## Task item
Return only the lines starting at the line that contains "refr. index: 2.03" and ending with the final line of the listing; include both endpoints.

## Task material
A fitted model's guesses for possibly hypothetical materials.

## SnIn₃AlSO₁₁ (space group P3)
ML-DFT (r2SCAN) results
refr. index: 1.97

## Ag₃SbTe₃ (space group R3c)
ML-DFT (r2SCAN) results
refr. index: 3.91

## V₃YO₉ (space group Cc)
ML-DFT (r2SCAN) results
refr. index: 1.85

## cubic ZrMgF₆
ML-hybrid DFT (HSE06) results
refr. index: 1.372

## Cd3O2S (space group Cc)
ML-r2SCAN, of the electrons alone, at long wavelengths results
refr. index: 2.55

## YZnGaSe3 (space group Cmcm)
ML-hybrid DFT (HSE06) results
refr. index: 2.73

## Mo₄AlS₈ (space group R3)
ML-hybrid DFT (HSE06) results
refr. index: 3.23

## SnScLaBa₄O₁₂ (space group P1)
ML-r2SCAN, of the electrons alone, at long wavelengths results
refr. index: 2.03

## Zn₇CdMg₂₄S₃₂ (space group P4̄3m)
ML-hybrid DFT (HSE06) results
refr. index: 2.01

## HfCaF₆ (space group Fm3̄m)
ML-hybrid DFT (HSE06) results
refr. index: 1.360

## InHf₂YBa₂Se₁₀ (space group P2₁)
ML-r2SCAN and r2SCAN+rVV10 results
refr. index: 2.75

## AcTeF (space group P6₃/mmc)
ML-hybrid DFT (HSE06) results
refr. index: 2.40

## VTaF₆ (space group Fm3̄m)
ML-hybrid DFT (HSE06) results
refr. index: 1.505

## BeIBr (space group Ima2)
ML-hybrid DFT (HSE06) results
refr. index: 1.81

## Nb₂Ca₇SrO₁₃ (space group Cm)
ML-r2SCANh, of the electrons alone, at long wavelengths results
refr. index: 1.89

## Ta2VN5 (space group P-1)
ML-hybrid DFT (HSE06) results
refr. index: 3.08

## ZrScLaSrO₆ (space group Pmc2₁)
ML-r2SCAN, of the electrons alone, at long wavelengths results
refr. index: 2.10

## SnMnZn₂O₆ (space group R3)
ML-r2SCAN+U and HSE06 results
refr. index: 2.28

## HgCdFr₄Ge₂Te₈ (space group R3̄)
ML-r2SCAN, of the electrons alone, at long wavelengths results
refr. index: 2.57

## LuO₂H (space group P2₁/m)
ML-DFT (r2SCAN) results
refr. index: 1.89

## CoSrSi₂O₆ (space group C2/c)
ML-hybrid DFT (HSE06) results
refr. index: 1.75

## KCoNiF6 (space group Pnma)
ML-hybrid DFT (HSE06) results
refr. index: 1.557

## C₁₃H₁₀N₄ (space group Cc)
ML-DFT (r2SCAN) results
refr. index: 1.82

## AlSbO₃ (space group P1̄)
ML-DFT (r2SCAN) results
refr. index: 1.96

## Exercise output
refr. index: 2.03

## Zn₇CdMg₂₄S₃₂ (space group P4̄3m)
ML-hybrid DFT (HSE06) results
refr. index: 2.01

## HfCaF₆ (space group Fm3̄m)
ML-hybrid DFT (HSE06) results
refr. index: 1.360

## InHf₂YBa₂Se₁₀ (space group P2₁)
ML-r2SCAN and r2SCAN+rVV10 results
refr. index: 2.75

## AcTeF (space group P6₃/mmc)
ML-hybrid DFT (HSE06) results
refr. index: 2.40

## VTaF₆ (space group Fm3̄m)
ML-hybrid DFT (HSE06) results
refr. index: 1.505

## BeIBr (space group Ima2)
ML-hybrid DFT (HSE06) results
refr. index: 1.81

## Nb₂Ca₇SrO₁₃ (space group Cm)
ML-r2SCANh, of the electrons alone, at long wavelengths results
refr. index: 1.89

## Ta2VN5 (space group P-1)
ML-hybrid DFT (HSE06) results
refr. index: 3.08

## ZrScLaSrO₆ (space group Pmc2₁)
ML-r2SCAN, of the electrons alone, at long wavelengths results
refr. index: 2.10

## SnMnZn₂O₆ (space group R3)
ML-r2SCAN+U and HSE06 results
refr. index: 2.28

## HgCdFr₄Ge₂Te₈ (space group R3̄)
ML-r2SCAN, of the electrons alone, at long wavelengths results
refr. index: 2.57

## LuO₂H (space group P2₁/m)
ML-DFT (r2SCAN) results
refr. index: 1.89

## CoSrSi₂O₆ (space group C2/c)
ML-hybrid DFT (HSE06) results
refr. index: 1.75

## KCoNiF6 (space group Pnma)
ML-hybrid DFT (HSE06) results
refr. index: 1.557

## C₁₃H₁₀N₄ (space group Cc)
ML-DFT (r2SCAN) results
refr. index: 1.82

## AlSbO₃ (space group P1̄)
ML-DFT (r2SCAN) results
refr. index: 1.96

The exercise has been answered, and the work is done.